→ EXERCISE
For the entries below, the result should be an exact transcription of the lines from the one with "Co2Si on an AlGaSb2(110) substrate" up to and including the one with "functional: HSE06 + spin-orbit coupling", and only those.
═══ INPUT FOR THIS TASK
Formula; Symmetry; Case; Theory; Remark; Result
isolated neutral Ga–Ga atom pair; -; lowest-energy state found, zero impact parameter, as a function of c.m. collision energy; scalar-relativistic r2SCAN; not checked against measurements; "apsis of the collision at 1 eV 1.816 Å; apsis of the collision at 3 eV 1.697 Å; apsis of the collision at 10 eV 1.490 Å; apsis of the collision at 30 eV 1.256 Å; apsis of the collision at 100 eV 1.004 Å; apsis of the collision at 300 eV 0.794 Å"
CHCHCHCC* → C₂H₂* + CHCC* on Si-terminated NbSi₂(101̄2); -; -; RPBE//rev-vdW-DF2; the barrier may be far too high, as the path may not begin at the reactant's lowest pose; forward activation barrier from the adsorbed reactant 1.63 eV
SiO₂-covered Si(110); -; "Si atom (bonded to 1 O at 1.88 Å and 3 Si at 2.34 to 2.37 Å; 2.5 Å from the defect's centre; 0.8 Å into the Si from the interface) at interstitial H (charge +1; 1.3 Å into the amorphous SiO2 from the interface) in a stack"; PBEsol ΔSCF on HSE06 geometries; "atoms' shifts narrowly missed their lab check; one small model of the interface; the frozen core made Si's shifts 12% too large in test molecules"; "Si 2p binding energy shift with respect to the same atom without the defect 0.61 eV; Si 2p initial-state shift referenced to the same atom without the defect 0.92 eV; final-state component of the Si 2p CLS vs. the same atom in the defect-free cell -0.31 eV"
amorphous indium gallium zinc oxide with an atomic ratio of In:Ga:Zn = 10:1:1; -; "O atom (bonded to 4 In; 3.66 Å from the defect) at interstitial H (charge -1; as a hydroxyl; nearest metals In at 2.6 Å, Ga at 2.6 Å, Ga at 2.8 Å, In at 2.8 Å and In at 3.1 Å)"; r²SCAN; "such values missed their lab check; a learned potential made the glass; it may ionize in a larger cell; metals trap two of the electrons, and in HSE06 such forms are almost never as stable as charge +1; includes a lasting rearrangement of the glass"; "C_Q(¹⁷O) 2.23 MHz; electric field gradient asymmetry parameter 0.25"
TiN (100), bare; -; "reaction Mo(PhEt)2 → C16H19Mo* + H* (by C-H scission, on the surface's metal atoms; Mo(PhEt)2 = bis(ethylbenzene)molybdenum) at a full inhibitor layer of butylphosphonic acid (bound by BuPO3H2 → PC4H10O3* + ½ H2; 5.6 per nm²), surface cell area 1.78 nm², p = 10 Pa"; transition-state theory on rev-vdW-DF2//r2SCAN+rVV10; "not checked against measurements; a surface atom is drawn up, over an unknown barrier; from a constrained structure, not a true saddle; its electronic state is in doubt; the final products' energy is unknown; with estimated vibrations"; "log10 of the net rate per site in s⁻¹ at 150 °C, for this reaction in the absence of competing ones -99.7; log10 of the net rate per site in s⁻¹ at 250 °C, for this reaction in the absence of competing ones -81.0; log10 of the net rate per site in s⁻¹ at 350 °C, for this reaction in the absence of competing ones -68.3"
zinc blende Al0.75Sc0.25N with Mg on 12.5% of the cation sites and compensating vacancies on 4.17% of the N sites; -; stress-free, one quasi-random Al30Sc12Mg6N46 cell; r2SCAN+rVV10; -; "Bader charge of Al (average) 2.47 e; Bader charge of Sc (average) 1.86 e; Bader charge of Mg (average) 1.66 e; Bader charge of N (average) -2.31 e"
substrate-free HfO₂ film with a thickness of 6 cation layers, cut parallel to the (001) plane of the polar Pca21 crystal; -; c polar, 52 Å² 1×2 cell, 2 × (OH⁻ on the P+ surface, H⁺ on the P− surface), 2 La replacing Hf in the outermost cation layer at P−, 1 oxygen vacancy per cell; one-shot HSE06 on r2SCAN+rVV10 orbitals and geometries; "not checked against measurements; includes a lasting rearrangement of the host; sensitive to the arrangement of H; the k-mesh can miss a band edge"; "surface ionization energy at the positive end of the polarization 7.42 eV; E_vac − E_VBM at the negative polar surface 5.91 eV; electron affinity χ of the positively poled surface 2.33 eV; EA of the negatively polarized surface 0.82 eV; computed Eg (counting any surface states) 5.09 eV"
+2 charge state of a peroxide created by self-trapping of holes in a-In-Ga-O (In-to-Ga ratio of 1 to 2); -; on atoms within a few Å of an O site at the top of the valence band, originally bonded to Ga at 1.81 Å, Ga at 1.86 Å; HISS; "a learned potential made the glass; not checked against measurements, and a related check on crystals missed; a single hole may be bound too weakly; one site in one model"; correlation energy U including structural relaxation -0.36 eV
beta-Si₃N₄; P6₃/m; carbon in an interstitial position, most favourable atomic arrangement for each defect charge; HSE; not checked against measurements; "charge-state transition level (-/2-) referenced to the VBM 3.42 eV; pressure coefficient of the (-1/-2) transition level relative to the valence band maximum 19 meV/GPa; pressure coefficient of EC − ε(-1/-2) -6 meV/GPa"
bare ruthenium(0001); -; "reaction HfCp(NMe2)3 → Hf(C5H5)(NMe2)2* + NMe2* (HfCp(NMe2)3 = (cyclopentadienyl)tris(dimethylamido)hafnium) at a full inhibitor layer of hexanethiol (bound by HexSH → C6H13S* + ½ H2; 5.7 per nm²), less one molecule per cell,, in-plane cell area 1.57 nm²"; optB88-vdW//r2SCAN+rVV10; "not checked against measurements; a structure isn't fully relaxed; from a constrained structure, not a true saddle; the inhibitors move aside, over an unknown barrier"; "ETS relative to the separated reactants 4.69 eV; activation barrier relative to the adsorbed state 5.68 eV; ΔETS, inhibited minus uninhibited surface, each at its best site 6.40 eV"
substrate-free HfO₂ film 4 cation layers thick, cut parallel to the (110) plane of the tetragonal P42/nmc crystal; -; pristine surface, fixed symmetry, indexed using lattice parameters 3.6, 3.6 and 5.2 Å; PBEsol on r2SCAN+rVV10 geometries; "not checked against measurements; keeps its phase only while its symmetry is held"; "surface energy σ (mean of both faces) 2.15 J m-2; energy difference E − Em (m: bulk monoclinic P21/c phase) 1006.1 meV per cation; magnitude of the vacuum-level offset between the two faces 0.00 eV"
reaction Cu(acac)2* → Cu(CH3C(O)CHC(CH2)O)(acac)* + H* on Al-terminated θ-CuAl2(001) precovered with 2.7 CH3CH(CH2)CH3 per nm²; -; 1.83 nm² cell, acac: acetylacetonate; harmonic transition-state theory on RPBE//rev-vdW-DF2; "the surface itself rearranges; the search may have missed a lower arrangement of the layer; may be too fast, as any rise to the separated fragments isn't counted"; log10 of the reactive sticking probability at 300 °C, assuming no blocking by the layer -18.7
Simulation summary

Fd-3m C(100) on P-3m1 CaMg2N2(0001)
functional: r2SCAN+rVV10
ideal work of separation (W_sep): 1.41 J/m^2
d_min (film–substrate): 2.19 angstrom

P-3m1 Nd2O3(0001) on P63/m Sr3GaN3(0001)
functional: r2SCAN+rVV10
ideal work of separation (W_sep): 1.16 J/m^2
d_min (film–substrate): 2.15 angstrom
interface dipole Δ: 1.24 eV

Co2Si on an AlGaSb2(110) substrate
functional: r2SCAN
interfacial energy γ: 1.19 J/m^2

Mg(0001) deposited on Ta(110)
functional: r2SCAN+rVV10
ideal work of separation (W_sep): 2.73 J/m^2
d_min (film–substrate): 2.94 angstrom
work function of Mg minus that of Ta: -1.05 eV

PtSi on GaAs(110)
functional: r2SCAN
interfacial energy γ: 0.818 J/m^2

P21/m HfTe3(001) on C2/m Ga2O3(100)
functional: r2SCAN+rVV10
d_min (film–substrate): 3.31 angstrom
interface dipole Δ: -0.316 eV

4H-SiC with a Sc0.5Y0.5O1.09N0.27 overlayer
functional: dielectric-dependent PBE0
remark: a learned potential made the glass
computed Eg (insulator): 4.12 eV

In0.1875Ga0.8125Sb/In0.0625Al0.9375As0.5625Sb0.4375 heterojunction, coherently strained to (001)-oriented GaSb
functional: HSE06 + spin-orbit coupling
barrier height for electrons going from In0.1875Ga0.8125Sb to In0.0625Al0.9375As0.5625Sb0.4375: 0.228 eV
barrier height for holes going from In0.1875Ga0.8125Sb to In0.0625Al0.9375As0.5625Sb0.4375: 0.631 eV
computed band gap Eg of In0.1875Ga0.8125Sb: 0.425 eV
══════
→ EXERCISE RESULT
Co2Si on an AlGaSb2(110) substrate
functional: r2SCAN
interfacial energy γ: 1.19 J/m^2

Mg(0001) deposited on Ta(110)
functional: r2SCAN+rVV10
ideal work of separation (W_sep): 2.73 J/m^2
d_min (film–substrate): 2.94 angstrom
work function of Mg minus that of Ta: -1.05 eV

PtSi on GaAs(110)
functional: r2SCAN
interfacial energy γ: 0.818 J/m^2

P21/m HfTe3(001) on C2/m Ga2O3(100)
functional: r2SCAN+rVV10
d_min (film–substrate): 3.31 angstrom
interface dipole Δ: -0.316 eV

4H-SiC with a Sc0.5Y0.5O1.09N0.27 overlayer
functional: dielectric-dependent PBE0
remark: a learned potential made the glass
computed Eg (insulator): 4.12 eV

In0.1875Ga0.8125Sb/In0.0625Al0.9375As0.5625Sb0.4375 heterojunction, coherently strained to (001)-oriented GaSb
functional: HSE06 + spin-orbit coupling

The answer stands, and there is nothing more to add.